• _Work instruction_: When a line of the records contains "rhombohedral", copy it.

[[ Provided records open ]]

According to DFT-r2SCAN, Fe$_{7}$Co$_{16}$BeSn$_{7}$P [I4mm] has a net spin moment of 1.34 μB per atom. According to DFT-r2SCAN, nitinol (TiNi) [Imma] has a net spin moment of 0.00 μB per atom. According to vdW-DF3-opt2, CaSb$_{2}$Br$_{2}$ [P$\bar{3}$m1] has a net spin moment of 0.00 μB per atom. According to DFT-r2SCAN, ZnGa11N12 [P31m] has a net spin moment of 0.00 μB per atom.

Calculations on rhombohedral SrGeF (R3̄m) (shear strain of +4.5% between the [11̄00] and [112̄0] directions) with DFT (PBEsol) yield a mean electron effective mass of 0.07 electron masses.

Calculations on rhombohedral Pb₂STe (R3m) ((0001) plane strained biaxially by +1%) with DFT (PBEsol) (remark: doubtful) yield a mean electron effective mass of 0.13 electron masses.

With HSE06 hybrid DFT, we obtain for 6H-SiC (P63mc) (+3.6% shear strain between [11-20] and [1-100]) a mean electron effective mass of 0.47 electron masses. When unstrained SiC (6H, P63mc) is measured, the electron mass is 0.61 m_e.

Calculations on trigonal YGeTaO₆ (P312) ((0001) plane strained biaxially by -2%) with r2SCAN meta-GGA yield a mean electron effective mass of 0.74 electron masses.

We ran r2SCAN meta-GGA on the 24 Zn atoms in InGaZnO₄ in the amorphous state (defect-free, quenched sample 3) (remark: not checked against measurements; a learned potential made the glass) and found that its mean initial-state ΔEB(Zn 1s) for the 14 sites with Zn–O coordination number 4 (zero at the mean of all Zn sites) is 0.03 eV and its mean initial-state ΔEB(Zn 1s) for the 9 sites with Zn–O coordination number 5 (zero at the mean of all Zn sites) is -0.07 eV.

* Sr2MnAlO5 (space group Ima2): DFT (r2SCAN) crystal density 4.77 g/cc, E_compound − E_competing phases 7 meV/atom, E_coh per atom 5.68 eV/atom
* rhombohedral Zr3ON2S2 (space group R-3m, #166): r2SCAN+rVV10 crystal density 5.16 g/cc, E_compound − E_competing phases 43 meV/atom, E_coh per atom 6.86 eV/atom
* tetragonal BeSrGe2S6 (space group I4/mcm, #140): DFT (r2SCAN) crystal density 2.87 g/cc, E_compound − E_competing phases 309 meV/atom, E_coh per atom 3.80 eV/atom
* AgCuF6 (space group R-3): DFT (r2SCAN) crystal density 4.75 g/cc, E_compound − E_competing phases 1 meV/atom, E_coh per atom 2.92 eV/atom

DFT results

When Ag2Al2TeSe3 [C2] is calculated with r²SCAN and r²SCAN+rVV10, the refractive index for light polarized at θ = 76° from z and φ = 0° from x is 2.512, the index of refraction for b-polarized light is 2.565 and the refractive index for light polarized at θ = 14° from z and φ = 180° from x is 2.586.
When SrRh2(P2O7)2 [P-1] is calculated with r²SCAN, the phonon cut-off frequency ν_max is 1240 1/cm, the highest LO phonon frequency at Γ is 1230 1/cm, the arithmetic mean of the phonon frequencies is 508 1/cm, the ΘD from the first moment of the phonon DOS is 974 K, the largest phonon band gap is 158 1/cm and the phonon zero-point energy EZP is 94.4 meV atom⁻¹.
We ran r²SCAN+U on Fe2BP3O12 [P6_3/m] and found that its specific isochoric heat capacity cv at T = 298 K is 0.679 kJ/(kg K).
When SbSiSe3 [R-3] (at 300 K) is calculated with r²SCAN+rVV10, the frequency below which phonons contribute 50% of κL is 28 1/cm and the frequency below which phonons contribute 90% of κL is 79 1/cm.
We ran r²SCAN on SrCaZnAsP [Cmc2_1] (at 300 K) and found that its κ_lat (a axis) is 3.7 W/m-K, its lattice thermal conductivity along the b axis is 1.9 W/m-K and its κph ∥ c is 2.5 W/m-K.
When NbBr4 (niobium(IV) bromide) [C2/m] (at 300 K) is calculated with r²SCAN+rVV10, the median mean free path of heat carriers is 13 nm, the median group speed of heat-conducting phonon modes is 1.7 km/s and the median phonon scattering time for heat-carrying modes is 7.8 ps.
We ran HSE06 + spin-orbit coupling on p-type carriers in Ba2CuO2F [R-3m] (remark: The holes are so heavy that they may hop rather than move in bands, which the calculation assumes) and found that its thermoelectric power at 900 K and a carrier density of 1e+18 cm⁻³ is 899 μV/K, its thermoelectric power at 900 K and a carrier density of 1e+19 cm⁻³ is 700 μV/K, its thermoelectric power at 900 K and a carrier density of 1e+20 cm⁻³ is 502 μV/K and its thermoelectric power at 900 K and a carrier density of 1e+21 cm⁻³ is 302 μV/K.
When TiAs2O7 (titanium pyroarsenate) [C2/c] (at 300 K) is calculated with r²SCAN, the frequency at which the normalised accumulated lattice thermal conductivity for 100 nm crystallites reaches 50% is 84 1/cm and the frequency at which the normalised accumulated lattice thermal conductivity for 100 nm crystallites reaches 90% is 263 1/cm.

[[ Provided records closed ]]

• _Result_:
Calculations on rhombohedral SrGeF (R3̄m) (shear strain of +4.5% between the [11̄00] and [112̄0] directions) with DFT (PBEsol) yield a mean electron effective mass of 0.07 electron masses.
Calculations on rhombohedral Pb₂STe (R3m) ((0001) plane strained biaxially by +1%) with DFT (PBEsol) (remark: doubtful) yield a mean electron effective mass of 0.13 electron masses.
* rhombohedral Zr3ON2S2 (space group R-3m, #166): r2SCAN+rVV10 crystal density 5.16 g/cc, E_compound − E_competing phases 43 meV/atom, E_coh per atom 6.86 eV/atom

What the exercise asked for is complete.